What to produce ▸ Where the records below have a line with "fraction", that line is to be copied.

Source data ▸
= = = = =

Computed values

Task: estimate the B2GP-PLYP-D3(BJ)//ωB97X-D3(BJ) result for the gas-phase dissociative electron attachment e⁻ + GaH2Cl → GaH2 + Cl⁻ (remark: not checked against measurements).
Answer: thermodynamic energy threshold E$_{thr}$ at 0 K 1.04 eV

Q: What does r2SCAN-D4//ωB97X-D3(BJ) give for the gas-phase reaction e + Ga(OAc)$_2$ → Ga(OAc) + OAc⁺ + 2e with rearrangement of the cation (remark: not checked against measurements)?
A: The thermodynamic energy threshold E$_{thr}$ at 0 K is 10.27 eV.

Q: What does ωB97M-V//ωB97X-D3(BJ) give for the gas-phase ion-pair formation e⁻ + SnH2Me → SnH2⁺ (as loosely held pieces) + CH3⁻ + e⁻ (remark: not checked against measurements)?
A: The thermodynamic energy threshold E$_{thr}$ at 0 K is 9.40 eV.

Q: What does B2GP-PLYP-D3(BJ)//ωB97X-D3(BJ) give for the TaClBr$_2$ + Cl⁺ + 2e⁻ channel in the electron ionization of gas-phase TaCl$_2$Br$_2$ (remark: not checked against measurements; a ground state's spin is unsure)?
A: The thermodynamic energy threshold E$_{thr}$ at 0 K is 17.43 eV.

Task: estimate the ωB97M-V//ωB97X-D3(BJ) result for the gas-phase dissociative ionization e⁻ + GaCl2(dmae) → GaCl2⁺ + dmae + 2 e⁻ (dmae: 2-dimethylaminoethoxo) (remark: not checked against measurements).
Answer: thermodynamic energy threshold E$_{thr}$ at 0 K 12.89 eV

Task: estimate the ωB97M-V//ωB97X-D3(BJ) result for the gas-phase dissociative electron attachment e⁻ + TaCl3(NEtMe) → TaCl2(NEtMe)⁻ + Cl (remark: not checked against measurements; a ground state's spin is unsure).
Answer: thermodynamic energy threshold E$_{thr}$ at 0 K 3.80 eV

Q: What does CCSD(T)//ωB97X-D3(BJ) give for electron-impact dissociative attachment of CHClI gas forming CHI and Cl⁻ (remark: not checked against measurements; a ground state's spin is unsure; spin-contaminated)?
A: The thermodynamic energy threshold E$_{thr}$ at 0 K is 0.10 eV.

Task: estimate the B2GP-PLYP-D3(BJ)//ωB97X-D3(BJ) result for the gas-phase dissociative ionization e⁻ + Ru(CO)4(NCMe) → Ru(CO)3(NCMe)⁺ + CO + 2 e⁻ (NCMe: acetonitrile) (remark: not checked against measurements).
Answer: thermodynamic energy threshold E$_{thr}$ at 0 K 8.07 eV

DFT (PBEsol) predicts that Ru3ZnAl4 [Pmmm] has a volume of 13 Å³ per atom.
DFT (PBEsol) predicts that MoSi$_5$Sn$_6$ [P3m1] has a volume of 27 Å³ per atom.
DFT-LDA gives MgHg$_4$SSe$_4$ [R3m] a volume of 27 Å³ per atom.
r2SCAN meta-GGA gives Ti2CuPd5 [I4/mmm] (-3.6% biaxial strain in the (001) plane) a volume of 14 Å³ per atom.
DFT (PBEsol) gives Al5PSb4 [I-4] a volume of 27 Å³ per atom.
vdW-DF-cx gives zincblende SiGe a volume of 22 Å³ per atom.
r2SCAN+SOC gives Zr3CN [R-3] a volume of 15 Å³ per atom.
r2SCAN meta-GGA gives MgZn$_4$SSe$_4$ [I$\bar{4}$m2] (+2% [001] uniaxial strain) a volume of 23 Å³ per atom.
PET-MAD-S 1.6 (machine-learned potential) gives HgCdSSe [R3m] a volume of 27 Å³ per atom.
r2SCAN meta-GGA predicts that TaMn$_4$Ru [F$\bar{4}$3m] has a volume of 12 Å³ per atom.
PET-OMat-S (machine-learned potential) gives Sr3YAl8 [P3m1] a volume of 23 Å³ per atom.
PET-OMat-S (machine-learned potential) gives SnSi$_2$ [I$\bar{4}$m2] (ε$_{biax}$ = +1% in the (001) plane) a volume of 25 Å³ per atom.
optPBE-vdW gives CaAuF$_5$ [P$\bar{1}$] a volume of 17 Å³ per atom.
HISS predicts that Ag$_2$B$_2$SeTe$_3$ [C2] has a volume of 23 Å³ per atom.
r2SCAN+rVV10 predicts that YIr$_2$Sn [I4/mmm] has a volume of 18 Å³ per atom.
r2SCAN meta-GGA gives YRu2Ga2C [P4/mmm] a volume of 15 Å³ per atom.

Formula; Space group; Case; Functional; Remark; Result
Ta3W2Mo2; P-1, triclinic; -; PET-MAD-S 1.6 (machine-learned potential); -; compression modulus 183 GPa
hexagonal Ni3Sn; -; Sb dopant on a Sn site (Sb_Sn), site fraction 1/6; r²SCAN; -; substitution energy 0.11 eV
LaAuO3; P21/m; (100) surface, 15.3 Å film; r²SCAN+rVV10; -; surface formation energy 0.85 J/m²
MgCe2Si2; P4/mbm, tetragonal; neutral missing Mg atom (v_Mg), pure-element reservoirs, 30-atom supercell; MACE-MPA-0 (machine-learned potential); -; defect formation enthalpy ΔHf 1.45 eV
MgIrZn; I4mm, tetragonal; -; r²SCAN; -; ΔHf -0.32 eV per atom
Pt4Cu3Sn; I4/mmm, tetragonal; -; PBEsol; -; electronic DOS in a window of about ±0.4 eV centered on the Fermi energy 0.380 states/eV per atom
ScNi2AsO6; R3, rhombohedral; -; DD-PBE0; -; "theoretical largest gap near EF 3.188 eV; theoretical electronic gap between occupied and empty levels 3.188 eV; largest single-site spin moment (m_max) 1.614 μB"
ScPtZn; Cmcm, orthorhombic; neutral interstitial Zn (Zn_i), 36-atom host supercell; MS-PBEl; -; electronic DOS in a window of about ±0.4 eV centered on the Fermi energy 0.439 states/eV per atom
CeC2; -; (110)-oriented film, around 10 Å in thickness; vdW-DF2; -; theoretical band gap Eg 0.00 eV
Zn3Al2Se6; R3, rhombohedral; In dopant on a Zn site (In_Zn), 16.7% In doping; HSE06; -; "theoretical largest gap near EF 1.629 eV; theoretical electronic gap between occupied and empty levels 0.187 eV; total magnetic moment per cell 1 μB; largest single-site spin moment (m_max) 0.238 μB"
La3Al2O7; I4/mmm, tetragonal; Ce dopant on a La site (Ce_La) (9-fold site), site fraction 1/12; PBEsol; doubtful; electronic DOS in a window of about ±0.4 eV centered on the Fermi energy 0.291 states/eV per atom
MgZn6O7; R3m, rhombohedral; -; MACE-MPA-0 (machine-learned potential); -; "C44 36.74 GPa; ν (Hill average) 0.349"
Ti3Ru; Immm, orthorhombic; (100) surface, 9.2 Å thick film; r²SCAN+SOC; -; electronic DOS in a window of about ±0.2 eV centered on the Fermi energy 1.251 states/eV per atom
In3Al3As5Sb; P3m1, trigonal; neutral missing As atom (v_As) (site 3 of 5), pure-element reservoirs, 36-atom supercell; PBEsol; -; defect formation enthalpy ΔHf 2.49 eV
CdZn3SeTe3; R3m, rhombohedral; Bi dopant on a Te site (Bi_Te) (site 3 of 3), site fraction 1/12; r²SCAN+rVV10; doubtful: the moment doesn't fit the electron count, so bands are partly filled on this k-mesh; "total magnetic moment per cell 0.560 μB; largest single-site spin moment (m_max) 0.124 μB"
W2STe3; P-3m1; Ta substituting for W (next to 6 Te), 1 in 12; PBEsol; doubtful; "total magnetic moment per cell 0.000 μB; largest single-site spin moment (m_max) 0.000 μB"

= = = = =

Response to the exercise ▸
hexagonal Ni3Sn; -; Sb dopant on a Sn site (Sb_Sn), site fraction 1/6; r²SCAN; -; substitution energy 0.11 eV
La3Al2O7; I4/mmm, tetragonal; Ce dopant on a La site (Ce_La) (9-fold site), site fraction 1/12; PBEsol; doubtful; electronic DOS in a window of about ±0.4 eV centered on the Fermi energy 0.291 states/eV per atom
CdZn3SeTe3; R3m, rhombohedral; Bi dopant on a Te site (Bi_Te) (site 3 of 3), site fraction 1/12; r²SCAN+rVV10; doubtful: the moment doesn't fit the electron count, so bands are partly filled on this k-mesh; "total magnetic moment per cell 0.560 μB; largest single-site spin moment (m_max) 0.124 μB"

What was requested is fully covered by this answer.